--- EXERCISE INSTRUCTIONS ---
In full and word for word, return the listing that follows.

--- TASK MATERIAL ---

◇ ◇ ◇ ◇ ◇

DFT results

Formula	Space group	System	Method	Result
As2 Bi1 Sc3	P-3m1	-	PBEsol	formation energy -1.2 eV/atom
CuNiSb	F-43m	-	HSE06	lowest optical phonon at the zone centre (negative if imaginary) 141.1 cm⁻¹
Al1 As3 B1 Ga1	P3m1	(0001) plane strained biaxially by -1.5%	PBEsol on HSE06 bands + spin-orbit coupling	electron mobility at 300 K (mean over directions) 1385 cm²/(V s); electron mobility at 300 K (in the strained plane, on average) 1859 cm²/(V s); electron mobility at 300 K (normal to the strained plane) 436.6 cm²/(V s); hole mobility at 300 K (mean over directions) 937.0 cm²/(V s); hole mobility at 300 K (in the strained plane, on average) 1250 cm²/(V s); hole mobility at 300 K (normal to the strained plane) 311.6 cm²/(V s)
NbNiAs	P-62m	-	PBEsol	phonon-limited resistivity at 300 K 54 μΩ cm
Sn2PbSi	P-6m2	-	HSE06	volume 32 Å³/atom
intermetallic Sc6Co2Ni3Pt	I4mm	-	PBEsol	net magnetic moment 0.1 μB/atom
MgHg2S3 (magnesium mercury sulfide)	Cc	+1.2% [010] uniaxial strain	PBEsol	energy relative to the unstrained cell 0.509 meV/atom; uniaxial stress, positive in tension 0.561 GPa
ordered CsMgP0.5As0.5	P4mm	-	PET-MAD-S 1.6 (machine-learned potential)	shear modulus (Hill average) 18.67 GPa; Young's modulus (Hill average) 43.69 GPa; elastic constant C11 62.36 GPa; elastic constant C12 6.37 GPa; elastic constant C13 12.58 GPa; elastic constant C33 25.00 GPa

◇ ◇ ◇ ◇ ◇

--- OUTPUT ---
DFT results

Formula	Space group	System	Method	Result
As2 Bi1 Sc3	P-3m1	-	PBEsol	formation energy -1.2 eV/atom
CuNiSb	F-43m	-	HSE06	lowest optical phonon at the zone centre (negative if imaginary) 141.1 cm⁻¹
Al1 As3 B1 Ga1	P3m1	(0001) plane strained biaxially by -1.5%	PBEsol on HSE06 bands + spin-orbit coupling	electron mobility at 300 K (mean over directions) 1385 cm²/(V s); electron mobility at 300 K (in the strained plane, on average) 1859 cm²/(V s); electron mobility at 300 K (normal to the strained plane) 436.6 cm²/(V s); hole mobility at 300 K (mean over directions) 937.0 cm²/(V s); hole mobility at 300 K (in the strained plane, on average) 1250 cm²/(V s); hole mobility at 300 K (normal to the strained plane) 311.6 cm²/(V s)
NbNiAs	P-62m	-	PBEsol	phonon-limited resistivity at 300 K 54 μΩ cm
Sn2PbSi	P-6m2	-	HSE06	volume 32 Å³/atom
intermetallic Sc6Co2Ni3Pt	I4mm	-	PBEsol	net magnetic moment 0.1 μB/atom
MgHg2S3 (magnesium mercury sulfide)	Cc	+1.2% [010] uniaxial strain	PBEsol	energy relative to the unstrained cell 0.509 meV/atom; uniaxial stress, positive in tension 0.561 GPa
ordered CsMgP0.5As0.5	P4mm	-	PET-MAD-S 1.6 (machine-learned potential)	shear modulus (Hill average) 18.67 GPa; Young's modulus (Hill average) 43.69 GPa; elastic constant C11 62.36 GPa; elastic constant C12 6.37 GPa; elastic constant C13 12.58 GPa; elastic constant C33 25.00 GPa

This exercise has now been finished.